→ **WORK TASK**
I need the lines below from the one with "Within r²SCAN-D4//ωB97X-D3(BJ), the gas-phase dissociative" down to the one with "the gas-phase dissociative ionization e⁻ + nOctSH" reproduced exactly, both ends included, and nothing else.

┌──

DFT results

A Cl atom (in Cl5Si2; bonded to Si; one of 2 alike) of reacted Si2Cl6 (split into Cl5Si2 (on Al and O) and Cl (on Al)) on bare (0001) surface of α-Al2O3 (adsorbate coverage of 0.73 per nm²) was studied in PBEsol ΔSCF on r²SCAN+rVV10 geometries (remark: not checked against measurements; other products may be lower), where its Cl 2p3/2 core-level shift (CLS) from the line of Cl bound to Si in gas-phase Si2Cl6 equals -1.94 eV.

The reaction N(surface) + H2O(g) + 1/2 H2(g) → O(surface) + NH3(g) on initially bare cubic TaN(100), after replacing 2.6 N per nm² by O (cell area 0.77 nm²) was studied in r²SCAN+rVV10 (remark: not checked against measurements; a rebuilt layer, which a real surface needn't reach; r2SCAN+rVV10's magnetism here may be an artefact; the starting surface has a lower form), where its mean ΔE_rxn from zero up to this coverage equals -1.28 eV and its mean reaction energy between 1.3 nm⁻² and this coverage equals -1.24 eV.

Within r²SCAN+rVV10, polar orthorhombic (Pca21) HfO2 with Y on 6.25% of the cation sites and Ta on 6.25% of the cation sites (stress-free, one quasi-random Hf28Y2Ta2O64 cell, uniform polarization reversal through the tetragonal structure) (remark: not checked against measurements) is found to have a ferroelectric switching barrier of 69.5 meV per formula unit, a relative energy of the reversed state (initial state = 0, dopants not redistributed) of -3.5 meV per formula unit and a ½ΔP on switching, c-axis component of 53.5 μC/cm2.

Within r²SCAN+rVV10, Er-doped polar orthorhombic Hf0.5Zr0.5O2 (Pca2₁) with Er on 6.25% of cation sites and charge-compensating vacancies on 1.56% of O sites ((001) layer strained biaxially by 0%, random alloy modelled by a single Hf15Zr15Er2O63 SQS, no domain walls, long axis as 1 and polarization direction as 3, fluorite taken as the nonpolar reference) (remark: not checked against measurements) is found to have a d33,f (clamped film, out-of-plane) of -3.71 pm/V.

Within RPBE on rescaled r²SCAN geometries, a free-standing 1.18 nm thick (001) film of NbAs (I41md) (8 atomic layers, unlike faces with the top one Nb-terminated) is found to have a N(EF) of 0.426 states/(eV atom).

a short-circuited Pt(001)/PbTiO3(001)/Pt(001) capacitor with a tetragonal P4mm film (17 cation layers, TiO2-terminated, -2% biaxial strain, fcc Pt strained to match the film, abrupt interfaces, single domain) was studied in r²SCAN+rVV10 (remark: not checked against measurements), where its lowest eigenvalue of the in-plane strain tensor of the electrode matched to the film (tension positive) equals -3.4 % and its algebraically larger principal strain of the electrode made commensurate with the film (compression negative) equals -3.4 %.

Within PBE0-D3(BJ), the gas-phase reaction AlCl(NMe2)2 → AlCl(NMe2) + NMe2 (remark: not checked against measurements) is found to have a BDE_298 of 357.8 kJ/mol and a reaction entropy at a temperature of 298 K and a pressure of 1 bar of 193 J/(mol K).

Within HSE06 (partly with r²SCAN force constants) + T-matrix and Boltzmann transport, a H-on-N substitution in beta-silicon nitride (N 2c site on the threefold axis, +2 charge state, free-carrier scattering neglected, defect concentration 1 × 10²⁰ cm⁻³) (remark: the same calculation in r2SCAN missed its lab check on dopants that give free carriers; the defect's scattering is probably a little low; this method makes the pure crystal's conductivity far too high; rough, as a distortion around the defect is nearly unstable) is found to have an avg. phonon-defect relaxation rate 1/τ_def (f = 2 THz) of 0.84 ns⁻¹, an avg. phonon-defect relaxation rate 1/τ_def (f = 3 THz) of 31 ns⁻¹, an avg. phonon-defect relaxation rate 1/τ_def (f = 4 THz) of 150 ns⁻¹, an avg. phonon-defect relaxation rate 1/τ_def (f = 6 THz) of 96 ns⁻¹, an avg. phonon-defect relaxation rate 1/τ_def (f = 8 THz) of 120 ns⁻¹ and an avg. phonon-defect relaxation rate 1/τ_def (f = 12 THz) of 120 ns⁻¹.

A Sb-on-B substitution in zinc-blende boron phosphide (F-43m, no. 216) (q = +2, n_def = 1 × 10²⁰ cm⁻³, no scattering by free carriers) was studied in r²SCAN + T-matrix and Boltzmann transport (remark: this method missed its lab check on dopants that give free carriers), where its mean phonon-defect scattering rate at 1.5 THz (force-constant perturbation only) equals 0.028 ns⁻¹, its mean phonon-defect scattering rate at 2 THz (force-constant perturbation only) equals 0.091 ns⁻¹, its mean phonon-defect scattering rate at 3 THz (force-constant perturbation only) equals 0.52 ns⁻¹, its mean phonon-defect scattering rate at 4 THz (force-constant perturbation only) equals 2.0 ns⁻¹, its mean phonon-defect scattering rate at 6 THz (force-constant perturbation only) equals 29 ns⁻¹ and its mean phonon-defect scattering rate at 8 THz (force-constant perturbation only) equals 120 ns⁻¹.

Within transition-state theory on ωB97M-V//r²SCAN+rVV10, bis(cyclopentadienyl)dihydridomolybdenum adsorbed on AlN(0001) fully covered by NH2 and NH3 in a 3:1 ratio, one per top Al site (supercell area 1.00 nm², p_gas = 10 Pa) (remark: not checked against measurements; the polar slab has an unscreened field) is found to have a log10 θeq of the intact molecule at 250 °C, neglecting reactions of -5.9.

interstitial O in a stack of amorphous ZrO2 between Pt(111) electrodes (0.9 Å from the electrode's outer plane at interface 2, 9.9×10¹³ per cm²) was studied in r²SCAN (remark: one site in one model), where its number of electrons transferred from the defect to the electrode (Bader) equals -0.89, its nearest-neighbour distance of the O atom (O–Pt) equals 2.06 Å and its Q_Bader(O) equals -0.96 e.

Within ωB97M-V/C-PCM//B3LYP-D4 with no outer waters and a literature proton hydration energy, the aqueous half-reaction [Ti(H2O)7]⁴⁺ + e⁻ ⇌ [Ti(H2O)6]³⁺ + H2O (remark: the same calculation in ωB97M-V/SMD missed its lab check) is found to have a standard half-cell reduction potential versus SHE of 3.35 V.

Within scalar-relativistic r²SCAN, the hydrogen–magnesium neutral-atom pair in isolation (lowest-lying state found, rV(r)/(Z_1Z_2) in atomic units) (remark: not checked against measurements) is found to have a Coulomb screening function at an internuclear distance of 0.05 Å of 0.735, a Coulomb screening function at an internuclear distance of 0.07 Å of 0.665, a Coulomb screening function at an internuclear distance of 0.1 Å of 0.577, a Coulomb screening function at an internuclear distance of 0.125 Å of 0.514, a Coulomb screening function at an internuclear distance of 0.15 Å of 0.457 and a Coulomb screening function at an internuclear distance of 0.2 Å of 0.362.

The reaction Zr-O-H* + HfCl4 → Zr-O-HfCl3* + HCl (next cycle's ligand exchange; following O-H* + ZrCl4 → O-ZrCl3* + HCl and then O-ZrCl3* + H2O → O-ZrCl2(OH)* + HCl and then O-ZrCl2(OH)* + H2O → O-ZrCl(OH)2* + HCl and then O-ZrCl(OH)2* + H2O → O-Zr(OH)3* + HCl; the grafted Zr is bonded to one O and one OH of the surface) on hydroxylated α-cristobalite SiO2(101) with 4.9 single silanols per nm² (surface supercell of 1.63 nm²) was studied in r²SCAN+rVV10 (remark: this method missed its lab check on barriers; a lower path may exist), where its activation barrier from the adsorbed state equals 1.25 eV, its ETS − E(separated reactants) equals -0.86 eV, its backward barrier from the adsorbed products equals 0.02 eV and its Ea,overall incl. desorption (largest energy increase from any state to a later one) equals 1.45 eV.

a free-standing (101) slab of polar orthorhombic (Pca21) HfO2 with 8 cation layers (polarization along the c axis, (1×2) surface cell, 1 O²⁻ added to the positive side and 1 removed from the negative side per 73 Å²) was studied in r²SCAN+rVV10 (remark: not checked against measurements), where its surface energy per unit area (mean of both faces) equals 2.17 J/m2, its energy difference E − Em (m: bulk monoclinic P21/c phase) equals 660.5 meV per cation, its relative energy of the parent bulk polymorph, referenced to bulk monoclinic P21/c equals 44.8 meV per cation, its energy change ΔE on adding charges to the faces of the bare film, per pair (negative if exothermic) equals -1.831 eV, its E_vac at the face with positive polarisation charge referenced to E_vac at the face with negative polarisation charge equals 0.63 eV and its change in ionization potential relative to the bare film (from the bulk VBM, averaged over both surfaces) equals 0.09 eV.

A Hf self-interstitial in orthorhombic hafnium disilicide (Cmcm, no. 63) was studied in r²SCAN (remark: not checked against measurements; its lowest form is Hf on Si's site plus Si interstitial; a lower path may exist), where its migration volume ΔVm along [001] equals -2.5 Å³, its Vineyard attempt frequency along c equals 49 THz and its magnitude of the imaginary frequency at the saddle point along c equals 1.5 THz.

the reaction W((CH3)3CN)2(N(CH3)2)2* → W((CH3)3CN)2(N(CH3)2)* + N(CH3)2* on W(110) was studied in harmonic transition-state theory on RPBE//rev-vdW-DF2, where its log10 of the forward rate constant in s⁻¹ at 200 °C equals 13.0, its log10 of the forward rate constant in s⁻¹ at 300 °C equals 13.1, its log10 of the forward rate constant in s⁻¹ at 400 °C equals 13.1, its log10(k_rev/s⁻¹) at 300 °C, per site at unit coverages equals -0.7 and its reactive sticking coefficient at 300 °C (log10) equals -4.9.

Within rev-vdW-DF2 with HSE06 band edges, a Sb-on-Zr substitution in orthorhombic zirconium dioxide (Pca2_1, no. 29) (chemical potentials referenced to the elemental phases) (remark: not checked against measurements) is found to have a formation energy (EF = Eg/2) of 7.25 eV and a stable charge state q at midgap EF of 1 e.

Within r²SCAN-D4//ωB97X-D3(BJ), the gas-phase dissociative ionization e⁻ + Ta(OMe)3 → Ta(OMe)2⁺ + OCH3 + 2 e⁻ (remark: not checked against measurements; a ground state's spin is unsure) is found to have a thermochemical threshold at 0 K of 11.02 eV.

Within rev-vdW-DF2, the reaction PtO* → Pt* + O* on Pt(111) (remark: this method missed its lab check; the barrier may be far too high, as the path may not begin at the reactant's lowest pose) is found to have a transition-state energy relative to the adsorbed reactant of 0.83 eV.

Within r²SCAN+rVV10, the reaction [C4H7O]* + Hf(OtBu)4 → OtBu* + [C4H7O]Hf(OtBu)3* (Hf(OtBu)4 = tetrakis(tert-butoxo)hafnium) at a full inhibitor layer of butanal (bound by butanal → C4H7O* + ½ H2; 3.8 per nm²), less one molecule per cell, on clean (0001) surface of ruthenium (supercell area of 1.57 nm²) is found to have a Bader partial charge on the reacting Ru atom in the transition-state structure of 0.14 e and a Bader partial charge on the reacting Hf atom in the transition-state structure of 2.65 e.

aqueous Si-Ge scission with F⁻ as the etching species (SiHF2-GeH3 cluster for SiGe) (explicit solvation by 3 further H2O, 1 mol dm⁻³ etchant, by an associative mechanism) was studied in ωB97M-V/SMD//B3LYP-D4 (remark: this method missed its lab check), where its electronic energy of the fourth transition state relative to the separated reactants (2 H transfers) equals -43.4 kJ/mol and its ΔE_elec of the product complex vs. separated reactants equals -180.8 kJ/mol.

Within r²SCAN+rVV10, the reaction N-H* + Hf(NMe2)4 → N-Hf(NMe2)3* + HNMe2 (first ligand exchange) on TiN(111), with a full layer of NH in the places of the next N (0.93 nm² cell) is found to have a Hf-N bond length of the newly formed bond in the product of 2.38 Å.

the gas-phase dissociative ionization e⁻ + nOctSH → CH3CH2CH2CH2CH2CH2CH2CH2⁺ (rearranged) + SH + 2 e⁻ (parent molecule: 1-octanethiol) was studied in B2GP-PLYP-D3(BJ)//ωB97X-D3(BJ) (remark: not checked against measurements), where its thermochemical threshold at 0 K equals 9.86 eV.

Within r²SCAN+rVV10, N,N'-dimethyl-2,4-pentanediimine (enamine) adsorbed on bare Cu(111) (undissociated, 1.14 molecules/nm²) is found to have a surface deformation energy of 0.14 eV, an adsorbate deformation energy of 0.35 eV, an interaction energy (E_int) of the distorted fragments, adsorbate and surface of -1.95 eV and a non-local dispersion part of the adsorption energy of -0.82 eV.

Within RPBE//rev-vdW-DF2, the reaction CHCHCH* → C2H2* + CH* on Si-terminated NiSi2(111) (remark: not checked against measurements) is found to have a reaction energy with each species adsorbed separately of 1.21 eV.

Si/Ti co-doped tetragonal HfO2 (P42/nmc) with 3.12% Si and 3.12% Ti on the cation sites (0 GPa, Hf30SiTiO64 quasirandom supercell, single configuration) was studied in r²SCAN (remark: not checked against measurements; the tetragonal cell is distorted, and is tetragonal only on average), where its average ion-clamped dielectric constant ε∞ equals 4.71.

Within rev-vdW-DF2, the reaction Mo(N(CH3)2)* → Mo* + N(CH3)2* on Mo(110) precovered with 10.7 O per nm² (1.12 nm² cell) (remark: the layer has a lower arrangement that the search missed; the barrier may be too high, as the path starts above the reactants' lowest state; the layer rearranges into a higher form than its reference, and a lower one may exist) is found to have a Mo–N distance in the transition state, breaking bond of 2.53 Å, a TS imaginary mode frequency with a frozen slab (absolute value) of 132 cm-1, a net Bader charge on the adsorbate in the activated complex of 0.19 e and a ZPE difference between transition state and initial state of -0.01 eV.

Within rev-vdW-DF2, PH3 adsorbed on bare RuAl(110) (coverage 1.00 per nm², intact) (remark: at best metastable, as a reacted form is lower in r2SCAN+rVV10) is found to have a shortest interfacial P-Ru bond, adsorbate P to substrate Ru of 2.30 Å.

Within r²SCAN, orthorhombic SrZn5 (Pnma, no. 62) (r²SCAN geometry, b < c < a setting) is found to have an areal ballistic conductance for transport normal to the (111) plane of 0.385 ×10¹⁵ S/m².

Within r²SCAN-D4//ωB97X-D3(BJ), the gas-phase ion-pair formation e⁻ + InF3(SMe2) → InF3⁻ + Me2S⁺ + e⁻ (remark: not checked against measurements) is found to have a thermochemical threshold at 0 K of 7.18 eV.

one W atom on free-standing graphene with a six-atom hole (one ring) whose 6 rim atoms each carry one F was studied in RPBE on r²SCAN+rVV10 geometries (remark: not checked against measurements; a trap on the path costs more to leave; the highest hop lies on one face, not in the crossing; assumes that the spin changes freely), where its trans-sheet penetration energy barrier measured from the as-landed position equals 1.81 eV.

└──

→ **EXERCISE SOLUTION**
Within r²SCAN-D4//ωB97X-D3(BJ), the gas-phase dissociative ionization e⁻ + Ta(OMe)3 → Ta(OMe)2⁺ + OCH3 + 2 e⁻ (remark: not checked against measurements; a ground state's spin is unsure) is found to have a thermochemical threshold at 0 K of 11.02 eV.

Within rev-vdW-DF2, the reaction PtO* → Pt* + O* on Pt(111) (remark: this method missed its lab check; the barrier may be far too high, as the path may not begin at the reactant's lowest pose) is found to have a transition-state energy relative to the adsorbed reactant of 0.83 eV.

Within r²SCAN+rVV10, the reaction [C4H7O]* + Hf(OtBu)4 → OtBu* + [C4H7O]Hf(OtBu)3* (Hf(OtBu)4 = tetrakis(tert-butoxo)hafnium) at a full inhibitor layer of butanal (bound by butanal → C4H7O* + ½ H2; 3.8 per nm²), less one molecule per cell, on clean (0001) surface of ruthenium (supercell area of 1.57 nm²) is found to have a Bader partial charge on the reacting Ru atom in the transition-state structure of 0.14 e and a Bader partial charge on the reacting Hf atom in the transition-state structure of 2.65 e.

aqueous Si-Ge scission with F⁻ as the etching species (SiHF2-GeH3 cluster for SiGe) (explicit solvation by 3 further H2O, 1 mol dm⁻³ etchant, by an associative mechanism) was studied in ωB97M-V/SMD//B3LYP-D4 (remark: this method missed its lab check), where its electronic energy of the fourth transition state relative to the separated reactants (2 H transfers) equals -43.4 kJ/mol and its ΔE_elec of the product complex vs. separated reactants equals -180.8 kJ/mol.

Within r²SCAN+rVV10, the reaction N-H* + Hf(NMe2)4 → N-Hf(NMe2)3* + HNMe2 (first ligand exchange) on TiN(111), with a full layer of NH in the places of the next N (0.93 nm² cell) is found to have a Hf-N bond length of the newly formed bond in the product of 2.38 Å.

the gas-phase dissociative ionization e⁻ + nOctSH → CH3CH2CH2CH2CH2CH2CH2CH2⁺ (rearranged) + SH + 2 e⁻ (parent molecule: 1-octanethiol) was studied in B2GP-PLYP-D3(BJ)//ωB97X-D3(BJ) (remark: not checked against measurements), where its thermochemical threshold at 0 K equals 9.86 eV.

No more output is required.